After finding the line with "ML-r2SCAN+rVV10 run on CsHoTe₂" in the entries below, retype exactly each line from there through the line with "ML-r2SCAN+rVV10 run on CsRbSSnTe₂", including that final line.
*** Excerpted records ***
# Estimates from a network trained on simulations for real and hypothetical materials (not calculations)

ML-r2SCAN+rVV10 run on MnCd6GeCl16 (P-1) finished: electron effective mass = 0.55 electron masses
ML-r2SCAN+rVV10 run on CsMgSbSe₃ (#36) finished: electron effective mass = 0.43 electron masses
ML-r²SCAN run on Zn3(AsO4)2·4H2O (P-1) finished: electron effective mass = 0.43 electron masses
ML-r2SCAN+rVV10 run on CsHoTe₂ (#166) finished: electron effective mass = 0.44 electron masses
ML-r²SCAN run on ZrSb12O20 (I23) finished: electron effective mass = 1.04 electron masses
ML-r²SCAN run on matlockite-type BrFPb finished: electron effective mass = 0.42 electron masses
ML-r²SCAN run on MgSc2NbO5N (P1) finished: electron effective mass = 3.7 electron masses
ML-r2SCAN+rVV10 run on CsRbSSnTe₂ (#12) finished: electron effective mass = 0.72 electron masses
ML-r2SCAN+U run on O₈ReSc₂ (#50) finished: electron effective mass = 3.4 electron masses
ML-r2SCAN+rVV10 run on Bi₂ClRhS₄ (#12) finished: electron effective mass = 0.44 electron masses
ML-r2SCAN+U run on NiO₅Zn₄ (#12) finished: electron effective mass = 0.247 electron masses
ML-r2SCAN+rVV10 run on HgI₄LiNa (#141) finished: electron effective mass = 0.38 electron masses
*** End of Excerpted records ***
Result:
ML-r2SCAN+rVV10 run on CsHoTe₂ (#166) finished: electron effective mass = 0.44 electron masses
ML-r²SCAN run on ZrSb12O20 (I23) finished: electron effective mass = 1.04 electron masses
ML-r²SCAN run on matlockite-type BrFPb finished: electron effective mass = 0.42 electron masses
ML-r²SCAN run on MgSc2NbO5N (P1) finished: electron effective mass = 3.7 electron masses
ML-r2SCAN+rVV10 run on CsRbSSnTe₂ (#12) finished: electron effective mass = 0.72 electron masses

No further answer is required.